> WHAT IS NEEDED
Say how many lines in the data below contain the word "electron", and give no other text.

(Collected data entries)
Simulation summary

PBE+D3(BJ) gives Zn3P2 (space group Pn-3m) (at 12 GPa) a density of states N(E) averaged over approximately E_F ± 0.2 eV of 0.107 states/eV per atom.
rev-vdW-DF2 gives AlBAs2 (space group C2/m) (at the lattice parameters of AlBSb2) a density of states N(E) averaged over approximately E_F ± 0.2 eV of 0.421 states/eV per atom.
r²SCAN predicts that Al2Sc2InGa2N7 (space group Imm2) has an electron effective mass of 0.59 m₀.
PET-OMat-S+D3(BJ) (machine-learned potential) gives B2Al3As4Sb (space group Cm) a volume of 20.0 Å³ per atom.
revPBE gives Pb2TiSnO6 (space group Pmm2) an electron effective mass of 0.58 m₀.
PET-OMAD-S (machine-learned potential) predicts that In2GeSiO7 (space group Cm) has a volume of 12.5 Å³ per atom.
PBE gives LiFeC2O6 (space group R32) (uniaxial [0001] strain of -1.5%) a magnetic moment of 0.50 μB/atom.
Experiment gives SrSe (Fm-3m) a band gap of 3.81 eV (NaCl type, single crystal, 2 K, indirect, X conduction band to Gamma valence band). PBEsol+D3 gives B1 SrSe a theoretical VBM–CBM gap of 2.02 eV.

{"compound": "S2SnTe2Zr", "space_group": "P-6m2", "method": "optB88-vdW", "density of states N(E) averaged over approximately EF ± 0.2 eV [states/eV per atom]": 0.339}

> EXERCISE OUTPUT
2